### TASK TO COMPLETE
Copy out exactly every line from the line containing "Calculations on the SrHfO3(010)" until the records below end, inclusive of both boundary lines.

Collected data

Surrogate-model predictions for known or invented materials (not simulated directly)

Calculations on the SrHfO3(010) [Pnma]/In2Ge2O7(111) [C2/m] interface with ML-r2SCAN+rVV10 with HSE06 band edges yield a valence-band edge of SrHfO3 above that of In2Ge2O7 of 0.85 eV.
With ML-r2SCAN+rVV10 with HSE06 band edges, we obtain for P42/mnm CoF2(100) on Pnma Sb2Se3(100) a valence-band edge of CoF2 above that of Sb2Se3 of -1.67 eV.
With ML-r2SCAN+rVV10 with HSE06 band edges, we obtain for the YAlO3(001) [Pnma]/LaAlO3(110) [Pm-3m] interface a valence-band edge of YAlO3 above that of LaAlO3 of -0.07 eV.
Calculations on the BaO2(001) [I4/mmm]/SrMoO4(001) [I4_1/a] interface with ML-r2SCAN+rVV10 with HSE06 band edges yield a valence-band edge of BaO2 above that of SrMoO4 of 2.12 eV.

### FINISHED TASK
Calculations on the SrHfO3(010) [Pnma]/In2Ge2O7(111) [C2/m] interface with ML-r2SCAN+rVV10 with HSE06 band edges yield a valence-band edge of SrHfO3 above that of In2Ge2O7 of 0.85 eV.
With ML-r2SCAN+rVV10 with HSE06 band edges, we obtain for P42/mnm CoF2(100) on Pnma Sb2Se3(100) a valence-band edge of CoF2 above that of Sb2Se3 of -1.67 eV.
With ML-r2SCAN+rVV10 with HSE06 band edges, we obtain for the YAlO3(001) [Pnma]/LaAlO3(110) [Pm-3m] interface a valence-band edge of YAlO3 above that of LaAlO3 of -0.07 eV.
Calculations on the BaO2(001) [I4/mmm]/SrMoO4(001) [I4_1/a] interface with ML-r2SCAN+rVV10 with HSE06 band edges yield a valence-band edge of BaO2 above that of SrMoO4 of 2.12 eV.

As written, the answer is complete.